Output every entry verbatim.
[[ Exercise material open ]]
Compound	Space group	Method	Polaron mass for electrons [mₑ]
Ba$_2$Sr$_2$MoPdO$_8$	C222	ML-DFT-r2SCAN	3.40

{"formula": "Mg2MnSbO6", "sg": "P-1", "xc": "ML-r2SCAN+U", "remark": "without LO-TO splitting", "ω_max(Γ) [1/cm]": 732}
{"formula": "P2Te3", "sg": "C2/m", "xc": "ML-r2SCAN+rVV10", "remark": "without LO-TO splitting", "ω_max(Γ) [1/cm]": 336}
{"formula": "Ba2GaFe3As4O2", "sg": "P-1", "xc": "ML-r2SCANh", "remark": "without LO-TO splitting", "ω_max(Γ) [1/cm]": 590}
{"formula": "ordered Sr0.75Ca0.25O2", "sg": "P4/mmm", "xc": "ML-DFT (r2SCAN)", "remark": "without LO-TO splitting", "ω_max(Γ) [1/cm]": 948}
{"formula": "Fe3SbO6", "sg": "P-3", "xc": "ML-r2SCAN+U", "remark": "without LO-TO splitting", "ω_max(Γ) [1/cm]": 731}
{"formula": "DyOBr", "sg": "R-3m", "xc": "ML-DFT (r2SCAN)", "remark": "without LO-TO splitting", "ω_max(Γ) [1/cm]": 496}
{"formula": "PdHgF6", "sg": "R-3", "xc": "ML-r2SCAN+U", "remark": "without LO-TO splitting", "ω_max(Γ) [1/cm]": 585}
{"formula": "Ba(AsF6)2 (barium hexafluoroarsenate)", "sg": "P1", "xc": "ML-r2SCAN+rVV10", "remark": "without LO-TO splitting", "ω_max(Γ) [1/cm]": 752}
{"formula": "Y3Al5SnO14", "sg": "Pc", "xc": "ML-r2SCANh", "remark": "without LO-TO splitting", "ω_max(Γ) [1/cm]": 840}
{"formula": "BaY2CoO5", "sg": "Immm", "xc": "ML-r2SCAN+U", "remark": "without LO-TO splitting", "ω_max(Γ) [1/cm]": 704}
{"formula": "Na2ZrCl6 (sodium zirconium chloride)", "sg": "R-3", "xc": "ML-r2SCAN+rVV10", "remark": "without LO-TO splitting", "ω_max(Γ) [1/cm]": 321}
{"formula": "Ta11TcGe24", "sg": "Pmmm", "xc": "ML-DFT (r2SCAN)", "remark": "without LO-TO splitting", "ω_max(Γ) [1/cm]": 274}
{"formula": "Y2Te2O7", "sg": "C2/m", "xc": "ML-hybrid DFT (HSE06)", "remark": "without LO-TO splitting", "ω_max(Γ) [1/cm]": 821}
{"formula": "Y2HfO5", "sg": "Cmcm", "xc": "ML-DFT (r2SCAN)", "remark": "without LO-TO splitting", "ω_max(Γ) [1/cm]": 708}
{"formula": "Ra12Mg3Sn3O19", "sg": "C2221", "xc": "ML-r2SCANh", "remark": "without LO-TO splitting", "ω_max(Γ) [1/cm]": 653}
{"formula": "HgAuS", "sg": "C2/m", "xc": "ML-DFT (r2SCAN)", "remark": "without LO-TO splitting", "ω_max(Γ) [1/cm]": 358}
# ML estimates (not simulated directly)

Q: What does ML-DD-RSH-CAM give for the point defect Sb_Sn in Sn2Zn2AsP3 (space group #5) (remark: further charges may be stable)?
A: The (+1/0) defect level above the top of the valence band is 1.3 eV.

Q: What does ML-r2SCAN with HSE06 band edges give for H vacancy in NaBH4 (space group P42/nmc) (remark: further charges may be stable)?
A: The (+1/0) defect level above the top of the valence band is 3.8 eV.

Task: estimate the ML-r2SCAN with HSE06 band edges result for the point defect Eu_W in WZr3N6 (space group #43) (remark: further charges may be stable).
Answer: (+1/0) defect level above the top of the valence band 0.5 eV

Q: What does ML-r2SCAN with HSE06 band edges give for the point defect P_Si in Al6ZnSiP8 (space group #44) (remark: further charges may be stable)?
A: The (+1/0) defect level above the top of the valence band is 1.8 eV.

Task: estimate the ML-r2SCAN with HSE06 band edges result for the point defect H_i in pyrite-type platinum pernitride (remark: further charges may be stable).
Answer: (+1/0) defect level above the top of the valence band 1.4 eV

Q: What does ML-HSE06 give for the point defect V_Tb in ZrTb2CaO6 (space group #146) (remark: further charges may be stable; 4f levels left out)?
A: The (+1/0) defect level above the top of the valence band is 1.1 eV.

Task: estimate the ML-r2SCAN with HSE06 band edges result for the point defect F_O in bismuth tetratitanate (space group #15) (remark: further charges may be stable).
Answer: (+1/0) defect level above the top of the valence band 3.5 eV

Q: What does ML-HSE06 give for the point defect Nb_Ca in calcium sulfide (space group #225) (remark: further charges may be stable)?
A: The (+1/0) defect level above the top of the valence band is 2.2 eV.

Q: What does ML-HSE06 give for Sn on In's site in In4C2SeS (space group C2/c) (remark: further charges may be stable)?
A: The (+1/0) defect level above the top of the valence band is 0.9 eV.

Q: What does ML-DD-RSH-CAM give for substitutional Nd on the Sn site in TiSn2O4 (space group P4_2/mbc) (remark: further charges may be stable; 4f levels left out)?
A: The (+1/0) defect level above the top of the valence band is 1.6 eV.

Task: estimate the ML-r2SCAN with HSE06 band edges result for the point defect V_O in CsK2SmP2O8 (space group #164) (remark: further charges may be stable; 4f levels left out).
Answer: (+1/0) defect level above the top of the valence band 2.5 eV

Q: What does ML-DD-RSH-CAM give for the point defect Te_As in indium arsenide (space group #186) (remark: further charges may be stable)?
A: The (+1/0) defect level above the top of the valence band is 0.6 eV.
Estimates, from a fitted model

For each compound: ML-estimated thermal conductivity [W m⁻¹ K⁻¹]; ML-estimated Debye temperature [K]
Ge0.1Sn0.9Se, 0.90 190
Ti0.9566Ge0.0503S2, 4.52 332
Sr4ErB3O10, 1.56 409
CrSnTe3, 1.20 181
Na2TiO3 (C2/c, monoclinic), 3.02 473
barium hydroxychloride, 1.86 221
Dy3Al5S12, 2.12 371
RbPt2Br5 (I4/mcm, tetragonal), 0.84 118
Rb0.94Tl0.06I, 1.00 108
Ca4BiB3O10, 1.72 434
SmO2, 4.98 418
MnSbS3, 1.47 244
TmMnSb, 3.90 238
MgAu2(SO4)4 (Fdd2, orthorhombic), 3.24 284
SrMnNi2Ge2, 9.9 293
Cs2PAu, 0.74 119
RbMn2O6, 2.11 280
lithium aluminum disulfide, 10.4 420
NiCr2Se4 (Fd-3m), 1.65 262
CeNi4Si12, 14.5 552
Yb6Ba4S13, 1.40 253
Ca5Co2, 1.73 231
Cs5AlSe4, 0.51 116
As4Pd7, 12.6 200
Cu5Mo2Se7 (Cc, monoclinic), 3.88 229
Zr5Ho2La9Sb17, 6.5 236
BaBiPbS3F, 0.71 199
gadolinium oxyorthosilicate, 2.73 408
Lu3Ag7GeSe10, 0.343 173
NiS4V3 (P-1), 3.89 410
InSiSb3 (Pnma, orthorhombic), 1.86 190
La4Si2Te5, 1.09 207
[[ Exercise material closed ]]
Solution to the problem:
Compound	Space group	Method	Polaron mass for electrons [mₑ]
Ba$_2$Sr$_2$MoPdO$_8$	C222	ML-DFT-r2SCAN	3.40

{"formula": "Mg2MnSbO6", "sg": "P-1", "xc": "ML-r2SCAN+U", "remark": "without LO-TO splitting", "ω_max(Γ) [1/cm]": 732}
{"formula": "P2Te3", "sg": "C2/m", "xc": "ML-r2SCAN+rVV10", "remark": "without LO-TO splitting", "ω_max(Γ) [1/cm]": 336}
{"formula": "Ba2GaFe3As4O2", "sg": "P-1", "xc": "ML-r2SCANh", "remark": "without LO-TO splitting", "ω_max(Γ) [1/cm]": 590}
{"formula": "ordered Sr0.75Ca0.25O2", "sg": "P4/mmm", "xc": "ML-DFT (r2SCAN)", "remark": "without LO-TO splitting", "ω_max(Γ) [1/cm]": 948}
{"formula": "Fe3SbO6", "sg": "P-3", "xc": "ML-r2SCAN+U", "remark": "without LO-TO splitting", "ω_max(Γ) [1/cm]": 731}
{"formula": "DyOBr", "sg": "R-3m", "xc": "ML-DFT (r2SCAN)", "remark": "without LO-TO splitting", "ω_max(Γ) [1/cm]": 496}
{"formula": "PdHgF6", "sg": "R-3", "xc": "ML-r2SCAN+U", "remark": "without LO-TO splitting", "ω_max(Γ) [1/cm]": 585}
{"formula": "Ba(AsF6)2 (barium hexafluoroarsenate)", "sg": "P1", "xc": "ML-r2SCAN+rVV10", "remark": "without LO-TO splitting", "ω_max(Γ) [1/cm]": 752}
{"formula": "Y3Al5SnO14", "sg": "Pc", "xc": "ML-r2SCANh", "remark": "without LO-TO splitting", "ω_max(Γ) [1/cm]": 840}
{"formula": "BaY2CoO5", "sg": "Immm", "xc": "ML-r2SCAN+U", "remark": "without LO-TO splitting", "ω_max(Γ) [1/cm]": 704}
{"formula": "Na2ZrCl6 (sodium zirconium chloride)", "sg": "R-3", "xc": "ML-r2SCAN+rVV10", "remark": "without LO-TO splitting", "ω_max(Γ) [1/cm]": 321}
{"formula": "Ta11TcGe24", "sg": "Pmmm", "xc": "ML-DFT (r2SCAN)", "remark": "without LO-TO splitting", "ω_max(Γ) [1/cm]": 274}
{"formula": "Y2Te2O7", "sg": "C2/m", "xc": "ML-hybrid DFT (HSE06)", "remark": "without LO-TO splitting", "ω_max(Γ) [1/cm]": 821}
{"formula": "Y2HfO5", "sg": "Cmcm", "xc": "ML-DFT (r2SCAN)", "remark": "without LO-TO splitting", "ω_max(Γ) [1/cm]": 708}
{"formula": "Ra12Mg3Sn3O19", "sg": "C2221", "xc": "ML-r2SCANh", "remark": "without LO-TO splitting", "ω_max(Γ) [1/cm]": 653}
{"formula": "HgAuS", "sg": "C2/m", "xc": "ML-DFT (r2SCAN)", "remark": "without LO-TO splitting", "ω_max(Γ) [1/cm]": 358}
# ML estimates (not simulated directly)

Q: What does ML-DD-RSH-CAM give for the point defect Sb_Sn in Sn2Zn2AsP3 (space group #5) (remark: further charges may be stable)?
A: The (+1/0) defect level above the top of the valence band is 1.3 eV.

Q: What does ML-r2SCAN with HSE06 band edges give for H vacancy in NaBH4 (space group P42/nmc) (remark: further charges may be stable)?
A: The (+1/0) defect level above the top of the valence band is 3.8 eV.

Task: estimate the ML-r2SCAN with HSE06 band edges result for the point defect Eu_W in WZr3N6 (space group #43) (remark: further charges may be stable).
Answer: (+1/0) defect level above the top of the valence band 0.5 eV

Q: What does ML-r2SCAN with HSE06 band edges give for the point defect P_Si in Al6ZnSiP8 (space group #44) (remark: further charges may be stable)?
A: The (+1/0) defect level above the top of the valence band is 1.8 eV.

Task: estimate the ML-r2SCAN with HSE06 band edges result for the point defect H_i in pyrite-type platinum pernitride (remark: further charges may be stable).
Answer: (+1/0) defect level above the top of the valence band 1.4 eV

Q: What does ML-HSE06 give for the point defect V_Tb in ZrTb2CaO6 (space group #146) (remark: further charges may be stable; 4f levels left out)?
A: The (+1/0) defect level above the top of the valence band is 1.1 eV.

Task: estimate the ML-r2SCAN with HSE06 band edges result for the point defect F_O in bismuth tetratitanate (space group #15) (remark: further charges may be stable).
Answer: (+1/0) defect level above the top of the valence band 3.5 eV

Q: What does ML-HSE06 give for the point defect Nb_Ca in calcium sulfide (space group #225) (remark: further charges may be stable)?
A: The (+1/0) defect level above the top of the valence band is 2.2 eV.

Q: What does ML-HSE06 give for Sn on In's site in In4C2SeS (space group C2/c) (remark: further charges may be stable)?
A: The (+1/0) defect level above the top of the valence band is 0.9 eV.

Q: What does ML-DD-RSH-CAM give for substitutional Nd on the Sn site in TiSn2O4 (space group P4_2/mbc) (remark: further charges may be stable; 4f levels left out)?
A: The (+1/0) defect level above the top of the valence band is 1.6 eV.

Task: estimate the ML-r2SCAN with HSE06 band edges result for the point defect V_O in CsK2SmP2O8 (space group #164) (remark: further charges may be stable; 4f levels left out).
Answer: (+1/0) defect level above the top of the valence band 2.5 eV

Q: What does ML-DD-RSH-CAM give for the point defect Te_As in indium arsenide (space group #186) (remark: further charges may be stable)?
A: The (+1/0) defect level above the top of the valence band is 0.6 eV.
Estimates, from a fitted model

For each compound: ML-estimated thermal conductivity [W m⁻¹ K⁻¹]; ML-estimated Debye temperature [K]
Ge0.1Sn0.9Se, 0.90 190
Ti0.9566Ge0.0503S2, 4.52 332
Sr4ErB3O10, 1.56 409
CrSnTe3, 1.20 181
Na2TiO3 (C2/c, monoclinic), 3.02 473
barium hydroxychloride, 1.86 221
Dy3Al5S12, 2.12 371
RbPt2Br5 (I4/mcm, tetragonal), 0.84 118
Rb0.94Tl0.06I, 1.00 108
Ca4BiB3O10, 1.72 434
SmO2, 4.98 418
MnSbS3, 1.47 244
TmMnSb, 3.90 238
MgAu2(SO4)4 (Fdd2, orthorhombic), 3.24 284
SrMnNi2Ge2, 9.9 293
Cs2PAu, 0.74 119
RbMn2O6, 2.11 280
lithium aluminum disulfide, 10.4 420
NiCr2Se4 (Fd-3m), 1.65 262
CeNi4Si12, 14.5 552
Yb6Ba4S13, 1.40 253
Ca5Co2, 1.73 231
Cs5AlSe4, 0.51 116
As4Pd7, 12.6 200
Cu5Mo2Se7 (Cc, monoclinic), 3.88 229
Zr5Ho2La9Sb17, 6.5 236
BaBiPbS3F, 0.71 199
gadolinium oxyorthosilicate, 2.73 408
Lu3Ag7GeSe10, 0.343 173
NiS4V3 (P-1), 3.89 410
InSiSb3 (Pnma, orthorhombic), 1.86 190
La4Si2Te5, 1.09 207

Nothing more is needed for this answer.